> _About this exercise_:
From the records below, extract only the lines running from the line with "We ran ML-r²SCAN on amorphous" to the line with "We ran ML-r2SCAN+rVV10 on cubic", both lines included, reproducing them exactly.

> _Records for this exercise_:
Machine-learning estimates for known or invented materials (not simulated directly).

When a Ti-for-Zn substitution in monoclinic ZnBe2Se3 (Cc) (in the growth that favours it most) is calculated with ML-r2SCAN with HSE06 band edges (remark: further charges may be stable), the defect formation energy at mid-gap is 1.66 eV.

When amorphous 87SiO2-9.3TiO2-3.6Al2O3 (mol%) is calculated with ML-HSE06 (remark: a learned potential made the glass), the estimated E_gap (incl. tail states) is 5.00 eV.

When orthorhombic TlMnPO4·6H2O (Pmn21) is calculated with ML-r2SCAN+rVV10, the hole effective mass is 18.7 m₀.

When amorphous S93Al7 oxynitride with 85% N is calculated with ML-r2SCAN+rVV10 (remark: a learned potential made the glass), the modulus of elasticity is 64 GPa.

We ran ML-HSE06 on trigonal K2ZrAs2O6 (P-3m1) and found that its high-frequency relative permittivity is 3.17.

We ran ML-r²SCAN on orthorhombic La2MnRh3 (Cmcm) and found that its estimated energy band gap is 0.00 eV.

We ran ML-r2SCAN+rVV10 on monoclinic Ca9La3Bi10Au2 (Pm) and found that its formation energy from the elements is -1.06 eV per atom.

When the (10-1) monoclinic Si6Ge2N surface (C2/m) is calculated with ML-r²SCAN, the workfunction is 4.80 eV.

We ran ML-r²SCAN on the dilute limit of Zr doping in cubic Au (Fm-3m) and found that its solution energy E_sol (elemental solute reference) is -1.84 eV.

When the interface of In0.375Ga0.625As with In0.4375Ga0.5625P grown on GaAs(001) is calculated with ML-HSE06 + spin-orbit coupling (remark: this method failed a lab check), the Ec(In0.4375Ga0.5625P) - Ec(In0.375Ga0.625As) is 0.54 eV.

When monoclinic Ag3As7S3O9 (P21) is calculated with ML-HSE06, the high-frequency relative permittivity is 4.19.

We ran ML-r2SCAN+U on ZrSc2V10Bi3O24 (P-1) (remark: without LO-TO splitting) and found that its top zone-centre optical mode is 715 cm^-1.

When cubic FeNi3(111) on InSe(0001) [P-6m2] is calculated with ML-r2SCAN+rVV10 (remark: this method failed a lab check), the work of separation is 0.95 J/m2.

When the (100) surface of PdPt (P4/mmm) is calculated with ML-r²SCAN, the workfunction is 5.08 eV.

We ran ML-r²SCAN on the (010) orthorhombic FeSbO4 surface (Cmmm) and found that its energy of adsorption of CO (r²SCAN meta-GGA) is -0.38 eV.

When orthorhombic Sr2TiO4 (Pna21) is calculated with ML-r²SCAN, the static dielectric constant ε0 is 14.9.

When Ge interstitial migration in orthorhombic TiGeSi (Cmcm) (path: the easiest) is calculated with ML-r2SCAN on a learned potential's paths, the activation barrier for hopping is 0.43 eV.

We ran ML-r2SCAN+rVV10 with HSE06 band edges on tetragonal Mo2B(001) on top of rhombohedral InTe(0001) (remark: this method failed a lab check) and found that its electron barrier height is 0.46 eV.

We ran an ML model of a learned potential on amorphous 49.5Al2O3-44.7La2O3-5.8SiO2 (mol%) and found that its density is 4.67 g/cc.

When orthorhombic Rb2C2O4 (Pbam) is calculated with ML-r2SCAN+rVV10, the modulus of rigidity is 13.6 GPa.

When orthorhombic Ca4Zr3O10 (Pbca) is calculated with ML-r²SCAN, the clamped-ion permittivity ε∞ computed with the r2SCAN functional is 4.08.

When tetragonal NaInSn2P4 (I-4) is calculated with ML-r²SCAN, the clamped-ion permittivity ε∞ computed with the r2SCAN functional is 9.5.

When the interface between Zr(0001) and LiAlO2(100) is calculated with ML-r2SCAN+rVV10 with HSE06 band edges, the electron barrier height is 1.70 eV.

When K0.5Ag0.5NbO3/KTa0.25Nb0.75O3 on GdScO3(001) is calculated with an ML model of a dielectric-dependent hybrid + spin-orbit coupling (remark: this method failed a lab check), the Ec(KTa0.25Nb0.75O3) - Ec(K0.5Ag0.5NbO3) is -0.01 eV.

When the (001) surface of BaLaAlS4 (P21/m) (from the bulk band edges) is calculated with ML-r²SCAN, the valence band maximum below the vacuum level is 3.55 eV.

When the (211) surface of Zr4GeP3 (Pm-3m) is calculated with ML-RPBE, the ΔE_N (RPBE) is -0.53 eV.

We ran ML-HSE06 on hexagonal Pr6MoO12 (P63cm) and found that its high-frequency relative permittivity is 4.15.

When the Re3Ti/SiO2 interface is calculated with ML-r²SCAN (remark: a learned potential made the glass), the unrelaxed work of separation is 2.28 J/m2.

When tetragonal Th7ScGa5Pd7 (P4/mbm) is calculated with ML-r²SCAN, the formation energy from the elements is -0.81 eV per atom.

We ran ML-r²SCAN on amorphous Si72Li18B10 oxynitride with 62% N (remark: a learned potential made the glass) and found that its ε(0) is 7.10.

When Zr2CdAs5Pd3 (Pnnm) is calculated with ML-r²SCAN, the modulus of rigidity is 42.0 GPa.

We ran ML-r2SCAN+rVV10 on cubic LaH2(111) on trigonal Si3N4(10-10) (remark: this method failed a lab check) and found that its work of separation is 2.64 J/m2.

...

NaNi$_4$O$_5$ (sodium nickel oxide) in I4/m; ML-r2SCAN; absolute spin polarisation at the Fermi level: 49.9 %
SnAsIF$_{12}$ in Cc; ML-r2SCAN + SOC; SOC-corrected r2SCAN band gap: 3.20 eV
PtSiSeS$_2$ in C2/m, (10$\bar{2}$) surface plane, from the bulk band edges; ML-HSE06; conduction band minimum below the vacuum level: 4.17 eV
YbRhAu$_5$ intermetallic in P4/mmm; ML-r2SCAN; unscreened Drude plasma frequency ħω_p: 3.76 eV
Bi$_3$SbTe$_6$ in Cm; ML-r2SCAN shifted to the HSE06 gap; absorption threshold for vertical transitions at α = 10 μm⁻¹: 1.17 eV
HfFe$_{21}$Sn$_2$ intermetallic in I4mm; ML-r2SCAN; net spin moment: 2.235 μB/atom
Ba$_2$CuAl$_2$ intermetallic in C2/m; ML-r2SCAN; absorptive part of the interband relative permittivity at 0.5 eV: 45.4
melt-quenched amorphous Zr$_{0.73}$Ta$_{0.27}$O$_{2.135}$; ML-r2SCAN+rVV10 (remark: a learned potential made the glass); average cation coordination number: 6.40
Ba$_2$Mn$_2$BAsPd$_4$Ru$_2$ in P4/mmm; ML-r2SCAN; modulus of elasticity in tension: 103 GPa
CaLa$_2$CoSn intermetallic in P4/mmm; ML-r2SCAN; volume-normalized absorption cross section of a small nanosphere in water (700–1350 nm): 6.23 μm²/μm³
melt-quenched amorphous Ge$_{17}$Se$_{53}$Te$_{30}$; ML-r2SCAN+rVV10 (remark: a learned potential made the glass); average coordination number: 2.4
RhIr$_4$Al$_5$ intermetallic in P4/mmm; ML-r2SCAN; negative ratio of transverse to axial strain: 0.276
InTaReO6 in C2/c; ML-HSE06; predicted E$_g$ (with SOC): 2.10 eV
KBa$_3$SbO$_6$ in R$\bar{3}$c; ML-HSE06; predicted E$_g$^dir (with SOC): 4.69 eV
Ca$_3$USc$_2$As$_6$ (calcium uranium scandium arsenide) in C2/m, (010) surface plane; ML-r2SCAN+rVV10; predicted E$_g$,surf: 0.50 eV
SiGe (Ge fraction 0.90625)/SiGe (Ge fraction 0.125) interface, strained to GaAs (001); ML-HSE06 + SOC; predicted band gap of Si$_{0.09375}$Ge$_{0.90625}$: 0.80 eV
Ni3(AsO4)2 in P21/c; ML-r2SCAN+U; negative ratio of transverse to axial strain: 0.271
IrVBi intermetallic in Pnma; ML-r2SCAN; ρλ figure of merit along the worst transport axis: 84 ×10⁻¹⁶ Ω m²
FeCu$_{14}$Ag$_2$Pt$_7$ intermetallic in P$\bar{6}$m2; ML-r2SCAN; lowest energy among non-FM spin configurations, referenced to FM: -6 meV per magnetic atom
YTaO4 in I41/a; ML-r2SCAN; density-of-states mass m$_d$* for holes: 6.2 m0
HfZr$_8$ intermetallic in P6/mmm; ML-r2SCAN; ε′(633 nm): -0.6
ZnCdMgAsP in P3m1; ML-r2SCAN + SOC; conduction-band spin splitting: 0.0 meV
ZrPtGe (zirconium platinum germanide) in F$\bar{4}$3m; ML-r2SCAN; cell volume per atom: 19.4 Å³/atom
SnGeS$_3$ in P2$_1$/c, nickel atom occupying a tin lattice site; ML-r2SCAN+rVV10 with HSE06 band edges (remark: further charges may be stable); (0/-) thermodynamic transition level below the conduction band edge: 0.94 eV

> _Answer section_:
We ran ML-r²SCAN on amorphous Si72Li18B10 oxynitride with 62% N (remark: a learned potential made the glass) and found that its ε(0) is 7.10.

When Zr2CdAs5Pd3 (Pnnm) is calculated with ML-r²SCAN, the modulus of rigidity is 42.0 GPa.

We ran ML-r2SCAN+rVV10 on cubic LaH2(111) on trigonal Si3N4(10-10) (remark: this method failed a lab check) and found that its work of separation is 2.64 J/m2.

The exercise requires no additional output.